Task description:
Exactly the lines from the start of the data below through the line containing "YZrGa6(100) [P4/mmm, no." must be returned, and no others.

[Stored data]
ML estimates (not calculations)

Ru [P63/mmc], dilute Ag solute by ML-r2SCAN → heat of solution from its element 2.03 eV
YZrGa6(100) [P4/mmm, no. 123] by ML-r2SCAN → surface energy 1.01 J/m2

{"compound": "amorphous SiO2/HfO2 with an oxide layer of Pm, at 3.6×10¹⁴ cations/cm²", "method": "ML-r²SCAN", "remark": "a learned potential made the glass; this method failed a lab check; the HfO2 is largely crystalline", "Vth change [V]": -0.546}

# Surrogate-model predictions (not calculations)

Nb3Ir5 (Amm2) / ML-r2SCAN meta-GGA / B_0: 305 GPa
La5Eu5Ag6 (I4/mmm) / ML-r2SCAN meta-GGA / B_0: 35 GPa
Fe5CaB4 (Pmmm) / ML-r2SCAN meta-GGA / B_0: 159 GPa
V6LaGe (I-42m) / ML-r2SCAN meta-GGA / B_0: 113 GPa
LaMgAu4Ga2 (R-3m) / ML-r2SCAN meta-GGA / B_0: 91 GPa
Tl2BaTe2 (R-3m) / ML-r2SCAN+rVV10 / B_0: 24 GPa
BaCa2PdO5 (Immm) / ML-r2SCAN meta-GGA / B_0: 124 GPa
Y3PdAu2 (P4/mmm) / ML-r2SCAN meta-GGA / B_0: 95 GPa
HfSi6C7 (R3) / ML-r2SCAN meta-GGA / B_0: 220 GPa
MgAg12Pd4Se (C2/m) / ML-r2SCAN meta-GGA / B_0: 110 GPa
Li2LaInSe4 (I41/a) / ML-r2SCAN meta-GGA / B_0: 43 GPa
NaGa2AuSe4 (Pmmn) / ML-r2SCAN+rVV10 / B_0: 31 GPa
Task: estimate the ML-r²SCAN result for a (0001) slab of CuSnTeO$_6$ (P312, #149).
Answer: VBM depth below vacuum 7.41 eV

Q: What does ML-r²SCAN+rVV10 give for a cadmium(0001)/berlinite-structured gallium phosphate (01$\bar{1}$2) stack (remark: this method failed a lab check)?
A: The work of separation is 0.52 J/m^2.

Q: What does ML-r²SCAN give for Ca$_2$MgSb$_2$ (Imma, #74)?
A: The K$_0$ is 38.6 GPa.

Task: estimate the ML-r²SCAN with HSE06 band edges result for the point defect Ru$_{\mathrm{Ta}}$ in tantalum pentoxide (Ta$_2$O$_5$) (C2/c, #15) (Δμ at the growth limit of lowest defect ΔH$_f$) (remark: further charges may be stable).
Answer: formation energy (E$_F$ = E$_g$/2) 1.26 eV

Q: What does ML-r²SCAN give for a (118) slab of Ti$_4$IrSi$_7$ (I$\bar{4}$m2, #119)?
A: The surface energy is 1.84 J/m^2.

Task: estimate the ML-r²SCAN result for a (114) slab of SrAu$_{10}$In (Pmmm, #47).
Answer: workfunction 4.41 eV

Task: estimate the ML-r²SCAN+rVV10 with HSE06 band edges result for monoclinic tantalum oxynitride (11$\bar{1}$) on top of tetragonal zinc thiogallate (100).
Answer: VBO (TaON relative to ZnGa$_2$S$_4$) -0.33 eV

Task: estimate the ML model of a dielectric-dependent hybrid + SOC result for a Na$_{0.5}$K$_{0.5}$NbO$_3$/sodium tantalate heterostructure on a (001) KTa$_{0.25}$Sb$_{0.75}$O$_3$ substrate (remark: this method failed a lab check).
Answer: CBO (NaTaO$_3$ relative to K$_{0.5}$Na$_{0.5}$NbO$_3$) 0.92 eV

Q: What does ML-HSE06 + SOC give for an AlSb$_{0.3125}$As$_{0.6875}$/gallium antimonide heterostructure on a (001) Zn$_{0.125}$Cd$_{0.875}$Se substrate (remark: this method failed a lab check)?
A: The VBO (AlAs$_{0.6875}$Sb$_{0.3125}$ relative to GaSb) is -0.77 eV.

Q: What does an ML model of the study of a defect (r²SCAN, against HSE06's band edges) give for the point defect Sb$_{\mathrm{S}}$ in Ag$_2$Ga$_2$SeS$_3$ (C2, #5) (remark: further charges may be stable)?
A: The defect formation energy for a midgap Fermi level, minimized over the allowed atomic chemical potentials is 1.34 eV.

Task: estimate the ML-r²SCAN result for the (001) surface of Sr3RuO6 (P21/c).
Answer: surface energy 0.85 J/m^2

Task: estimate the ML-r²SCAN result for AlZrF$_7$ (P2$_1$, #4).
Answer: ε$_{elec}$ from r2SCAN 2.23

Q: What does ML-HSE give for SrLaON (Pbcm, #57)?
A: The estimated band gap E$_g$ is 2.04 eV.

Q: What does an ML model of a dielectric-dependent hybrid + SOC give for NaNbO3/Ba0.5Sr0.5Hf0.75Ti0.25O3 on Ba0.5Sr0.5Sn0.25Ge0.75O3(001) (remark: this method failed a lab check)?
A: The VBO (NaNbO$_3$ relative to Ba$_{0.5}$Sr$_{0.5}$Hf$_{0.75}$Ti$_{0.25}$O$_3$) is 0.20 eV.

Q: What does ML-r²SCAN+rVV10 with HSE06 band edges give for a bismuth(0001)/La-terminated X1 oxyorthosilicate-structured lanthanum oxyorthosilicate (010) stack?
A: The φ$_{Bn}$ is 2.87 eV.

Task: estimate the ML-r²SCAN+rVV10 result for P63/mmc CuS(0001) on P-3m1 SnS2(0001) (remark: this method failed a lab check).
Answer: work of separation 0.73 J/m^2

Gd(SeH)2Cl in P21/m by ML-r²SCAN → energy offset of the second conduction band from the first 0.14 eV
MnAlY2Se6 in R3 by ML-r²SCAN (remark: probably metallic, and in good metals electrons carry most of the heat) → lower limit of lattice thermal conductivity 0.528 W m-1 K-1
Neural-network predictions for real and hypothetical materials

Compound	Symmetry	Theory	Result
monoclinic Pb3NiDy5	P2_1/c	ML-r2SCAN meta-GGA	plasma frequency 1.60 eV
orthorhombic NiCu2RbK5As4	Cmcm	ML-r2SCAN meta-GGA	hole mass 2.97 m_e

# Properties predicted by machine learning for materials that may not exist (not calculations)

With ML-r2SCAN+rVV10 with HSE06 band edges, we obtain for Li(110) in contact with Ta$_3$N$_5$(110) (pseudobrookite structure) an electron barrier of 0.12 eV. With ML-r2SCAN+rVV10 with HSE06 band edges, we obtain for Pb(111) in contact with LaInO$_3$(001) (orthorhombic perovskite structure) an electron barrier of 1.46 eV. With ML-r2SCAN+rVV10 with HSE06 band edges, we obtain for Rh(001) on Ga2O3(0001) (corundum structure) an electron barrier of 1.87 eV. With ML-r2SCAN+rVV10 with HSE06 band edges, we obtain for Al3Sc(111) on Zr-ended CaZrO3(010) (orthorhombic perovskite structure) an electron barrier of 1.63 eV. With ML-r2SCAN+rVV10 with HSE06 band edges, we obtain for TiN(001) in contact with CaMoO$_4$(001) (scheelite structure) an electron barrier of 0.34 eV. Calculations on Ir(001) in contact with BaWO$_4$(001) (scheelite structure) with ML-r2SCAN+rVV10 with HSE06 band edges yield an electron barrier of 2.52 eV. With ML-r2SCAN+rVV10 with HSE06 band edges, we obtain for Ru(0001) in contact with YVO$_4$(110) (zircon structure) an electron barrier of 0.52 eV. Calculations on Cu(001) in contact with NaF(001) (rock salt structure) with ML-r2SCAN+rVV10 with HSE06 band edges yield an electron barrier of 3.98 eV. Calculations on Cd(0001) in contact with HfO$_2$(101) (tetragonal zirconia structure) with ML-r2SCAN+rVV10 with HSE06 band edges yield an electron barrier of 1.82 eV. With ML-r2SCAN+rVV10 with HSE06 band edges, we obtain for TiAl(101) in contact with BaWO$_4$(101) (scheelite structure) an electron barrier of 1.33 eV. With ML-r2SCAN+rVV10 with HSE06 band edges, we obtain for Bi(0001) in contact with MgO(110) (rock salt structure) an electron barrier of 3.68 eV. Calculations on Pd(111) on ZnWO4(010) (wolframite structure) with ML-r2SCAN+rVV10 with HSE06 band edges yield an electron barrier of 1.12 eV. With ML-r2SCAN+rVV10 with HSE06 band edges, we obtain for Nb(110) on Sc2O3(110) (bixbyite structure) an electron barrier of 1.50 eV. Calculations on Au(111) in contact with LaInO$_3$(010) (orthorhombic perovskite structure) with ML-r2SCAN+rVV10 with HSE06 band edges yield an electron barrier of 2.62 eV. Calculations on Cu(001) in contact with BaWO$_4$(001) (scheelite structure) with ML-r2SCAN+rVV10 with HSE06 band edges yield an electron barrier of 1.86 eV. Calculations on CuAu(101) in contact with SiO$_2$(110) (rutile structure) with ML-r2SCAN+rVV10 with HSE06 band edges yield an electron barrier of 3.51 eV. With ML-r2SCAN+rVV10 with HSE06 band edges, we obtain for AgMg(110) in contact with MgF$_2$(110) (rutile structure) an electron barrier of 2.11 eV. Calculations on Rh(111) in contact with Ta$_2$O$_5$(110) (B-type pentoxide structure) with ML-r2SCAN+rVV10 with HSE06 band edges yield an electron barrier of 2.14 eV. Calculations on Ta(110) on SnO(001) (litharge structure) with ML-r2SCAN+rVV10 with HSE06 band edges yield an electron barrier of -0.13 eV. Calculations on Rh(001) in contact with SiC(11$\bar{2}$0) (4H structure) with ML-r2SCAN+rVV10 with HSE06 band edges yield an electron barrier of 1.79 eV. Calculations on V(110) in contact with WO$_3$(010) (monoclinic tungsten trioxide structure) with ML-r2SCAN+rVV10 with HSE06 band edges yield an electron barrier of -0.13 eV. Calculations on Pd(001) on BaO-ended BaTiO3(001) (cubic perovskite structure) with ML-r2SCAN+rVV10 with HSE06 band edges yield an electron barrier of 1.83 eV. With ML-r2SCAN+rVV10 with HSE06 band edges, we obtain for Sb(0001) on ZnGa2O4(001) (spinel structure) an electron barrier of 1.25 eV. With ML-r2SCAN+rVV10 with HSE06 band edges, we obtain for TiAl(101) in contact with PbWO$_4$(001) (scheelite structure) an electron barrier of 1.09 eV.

Task output:
ML estimates (not calculations)

Ru [P63/mmc], dilute Ag solute by ML-r2SCAN → heat of solution from its element 2.03 eV
YZrGa6(100) [P4/mmm, no. 123] by ML-r2SCAN → surface energy 1.01 J/m2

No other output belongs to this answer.